Using the data below, return the stretch from the line that contains "tetragonal CrHfN2 &" through the line that contains "orthorhombic RbEuHgSe3 &", both included, exactly as it stands and nothing beyond it.

## Saved data entries
----------

Simulation summary

Formula & Symmetry & Functional & Result \\
\hline
tetragonal CrHfN2 & I41/amd, #141 & r2SCAN & ρλ along the worst axis 23.8 ×10⁻¹⁶ Ω m²; spin polarisation of the current -34 % \\
orthorhombic RbEuHgSe3 & Cmcm, #63 & r2SCAN+rVV10 & N(E_F) 0.49 per eV per atom \\
monoclinic AgIn5Sn & C2/c, #15 & r2SCAN & number of electrons in occupied 4d states per Ag atom 9.8; DOS-weighted average of E − E_F over occupied Ag 4d states -5.25 eV; number of electrons in occupied 5s states per In atom 1.3; DOS-weighted average of E − E_F over occupied In 5s states -4.83 eV; number of electrons in occupied 5p states per In atom 1.8; DOS-weighted average of E − E_F over occupied In 5p states -3.51 eV \\
tetragonal Sc2CoNi & P4/mmm, #123 & r2SCAN & ε_2 at 3 eV excluding the intraband (Drude) term 14; ε_2 at 5 eV excluding the intraband (Drude) term 9.7 \\
monoclinic Yb3Os2O10 & C2/m, #12 & r2SCAN & unscreened plasma frequency 0.54 eV; rms Fermi velocity ⟨v_F²⟩^(1/2) 0.40 ×10⁵ m/s; ρλ 81.4 ×10⁻¹⁶ Ω m²; lowest free-carrier plasma energy 0.34 eV; largest principal plasma frequency 0.67 eV; ρλ along the most favorable axis 54.5 ×10⁻¹⁶ Ω m² \\
orthorhombic Li3Au3Zn2 & Immm, #71 & r2SCAN & closest Au–Zn contact distance 2.68 Å; closest Li–Zn contact distance 2.73 Å; closest Li–Au contact distance 2.74 Å \\
LuIrSn & P-62m & r2SCAN & number of electrons in occupied 5s states per Sn atom 1.3; DOS-weighted average of E − E_F over occupied Sn 5s states -8.08 eV; number of electrons in occupied 5p states per Sn atom 2.8; DOS-weighted average of E − E_F over occupied Sn 5p states -3.36 eV \\
tetragonal Ni6GeS2 & I4mm, #107 & r2SCAN & closest Ni–S contact distance 2.12 Å; closest Ni–Ge contact distance 2.49 Å \\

----------

## Answer for this exercise
tetragonal CrHfN2 & I41/amd, #141 & r2SCAN & ρλ along the worst axis 23.8 ×10⁻¹⁶ Ω m²; spin polarisation of the current -34 % \\
orthorhombic RbEuHgSe3 & Cmcm, #63 & r2SCAN+rVV10 & N(E_F) 0.49 per eV per atom \\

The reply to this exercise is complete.